**WHAT YOU NEED TO DO**
Your answer should be the lines below from the one holding "CuSbF6 in R-3" through the one holding "MgInAl in I4mm, neutral", copied exactly and with nothing else.

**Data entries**
Computed values

MnCrCl4 in P2_12_12
functional: r2SCAN+U
E_f: -1.47 eV/atom

(C2H6O)(Cl2) in Cm
functional: r2SCAN+D4
mass per unit volume: 1.46 g/cm^3
energy relative to competing phases: 304 meV atom⁻¹

CuSbF6 in R-3
functional: r2SCAN+rVV10
mass per unit volume: 4.63 g/cm^3
energy relative to competing phases: 61 meV atom⁻¹
cohesion energy: 3.73 eV/atom

MgRhGe in P4/nmm
functional: DFT (PBEsol)
mass per unit volume: 6.59 g/cm^3
DOS at the Fermi level: 0.41 per eV per atom

Ru2ZrSi in Fm-3m
functional: hybrid DFT (HSE06)
calculated band gap: 0.94 eV

Cd5(BO3)3F in Cm
functional: r2SCANh
calculated minimum direct band gap: 3.22 eV
mass per unit volume: 5.86 g/cm^3
energy relative to competing phases: 1 meV atom⁻¹

KAg2BS3 in Pmmn
functional: r2SCAN+rVV10
mass per unit volume: 4.07 g/cm^3
energy relative to competing phases: 33 meV atom⁻¹
cohesion energy: 3.85 eV/atom

Cu2ZnWO5 in P4/n
functional: DFT (r2SCAN)
volume per atom: 12.5 Å^3/atom

SrRuRhZn3 in P6/mmm
functional: DFT (r2SCAN)
total magnetic moment per atom: 0.00 Bohr magnetons per atom

Ba2SrWO6 in I4/m
functional: DFT (r2SCAN)
mass per unit volume: 6.74 g/cm^3
energy relative to competing phases: -38 meV atom⁻¹
cohesion energy: 6.08 eV/atom

CsLi3(N3)4 in P-4
functional: DFT (r2SCAN)
E_f: -0.09 eV/atom

Ba2AuAs in Fm-3m
functional: the RPA on formation and cohesion (on PBEsol's orbitals)
remark: from grey As
RPA formation energy: -1.09 eV/atom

Simulation summary

crystal, symmetry, functional, energy of mixing from Cd4Se3Te and Cd4S3Te in the Cm structure [meV/atom]
ordered CdSe0.25S0.5Te0.25, Cm, LDA, 1.315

According to DFT-r2SCAN, NiSi₂Tc (space group P2₁, monoclinic) has a shear modulus μ of 90 GPa and an E-modulus of 237 GPa.

According to r2SCAN+rVV10, RhVS3 (space group P21/m) has a calculated density of 4.91 g/cc and a cohesion energy of 4.93 eV atom⁻¹.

First-principles data

Sc4Ru3Pd in P4/mmm / HISS / near-Fermi-level density of states (DOS, window half-width ≈ 0.4 eV): 0.386 states/eV per atom
Ir4Sb4TeS3 in R3 / DFT (r2SCAN) / formation energy per atom: -0.5 eV atom⁻¹
HfTiCu, thin (110)-oriented layer, about 11 Å thick / hybrid DFT (HSE06) / workfunction: 4.0 eV
MgInAl in I4mm, neutral In antisite on the Mg site, 27-atom cell, from the pure elements / DFT-PBEsol (remark: doubtful) / formation enthalpy: 0.2 eV
Ga6AlN7 in I-4m2, C-for-N substitution (site 2 of 4), 7.14% C / DFT (r2SCAN) (remark: doubtful: the moment doesn't fit the electron count, so bands are partly filled on this k-mesh) / total magnetization of the cell: 0.818 μB / maximum local spin moment: 0.313 μB
Ni2AuSn4 in R-3m, Ag-for-Ni substitution, 1 in 8 / r2SCAN+rVV10 / near-Fermi-level density of states (DOS, window half-width ≈ 0.4 eV): 0.362 states/eV per atom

**RESPONSE AREA**
CuSbF6 in R-3
functional: r2SCAN+rVV10
mass per unit volume: 4.63 g/cm^3
energy relative to competing phases: 61 meV atom⁻¹
cohesion energy: 3.73 eV/atom

MgRhGe in P4/nmm
functional: DFT (PBEsol)
mass per unit volume: 6.59 g/cm^3
DOS at the Fermi level: 0.41 per eV per atom

Ru2ZrSi in Fm-3m
functional: hybrid DFT (HSE06)
calculated band gap: 0.94 eV

Cd5(BO3)3F in Cm
functional: r2SCANh
calculated minimum direct band gap: 3.22 eV
mass per unit volume: 5.86 g/cm^3
energy relative to competing phases: 1 meV atom⁻¹

KAg2BS3 in Pmmn
functional: r2SCAN+rVV10
mass per unit volume: 4.07 g/cm^3
energy relative to competing phases: 33 meV atom⁻¹
cohesion energy: 3.85 eV/atom

Cu2ZnWO5 in P4/n
functional: DFT (r2SCAN)
volume per atom: 12.5 Å^3/atom

SrRuRhZn3 in P6/mmm
functional: DFT (r2SCAN)
total magnetic moment per atom: 0.00 Bohr magnetons per atom

Ba2SrWO6 in I4/m
functional: DFT (r2SCAN)
mass per unit volume: 6.74 g/cm^3
energy relative to competing phases: -38 meV atom⁻¹
cohesion energy: 6.08 eV/atom

CsLi3(N3)4 in P-4
functional: DFT (r2SCAN)
E_f: -0.09 eV/atom

Ba2AuAs in Fm-3m
functional: the RPA on formation and cohesion (on PBEsol's orbitals)
remark: from grey As
RPA formation energy: -1.09 eV/atom

Simulation summary

crystal, symmetry, functional, energy of mixing from Cd4Se3Te and Cd4S3Te in the Cm structure [meV/atom]
ordered CdSe0.25S0.5Te0.25, Cm, LDA, 1.315

According to DFT-r2SCAN, NiSi₂Tc (space group P2₁, monoclinic) has a shear modulus μ of 90 GPa and an E-modulus of 237 GPa.

According to r2SCAN+rVV10, RhVS3 (space group P21/m) has a calculated density of 4.91 g/cc and a cohesion energy of 4.93 eV atom⁻¹.

First-principles data

Sc4Ru3Pd in P4/mmm / HISS / near-Fermi-level density of states (DOS, window half-width ≈ 0.4 eV): 0.386 states/eV per atom
Ir4Sb4TeS3 in R3 / DFT (r2SCAN) / formation energy per atom: -0.5 eV atom⁻¹
HfTiCu, thin (110)-oriented layer, about 11 Å thick / hybrid DFT (HSE06) / workfunction: 4.0 eV
MgInAl in I4mm, neutral In antisite on the Mg site, 27-atom cell, from the pure elements / DFT-PBEsol (remark: doubtful) / formation enthalpy: 0.2 eV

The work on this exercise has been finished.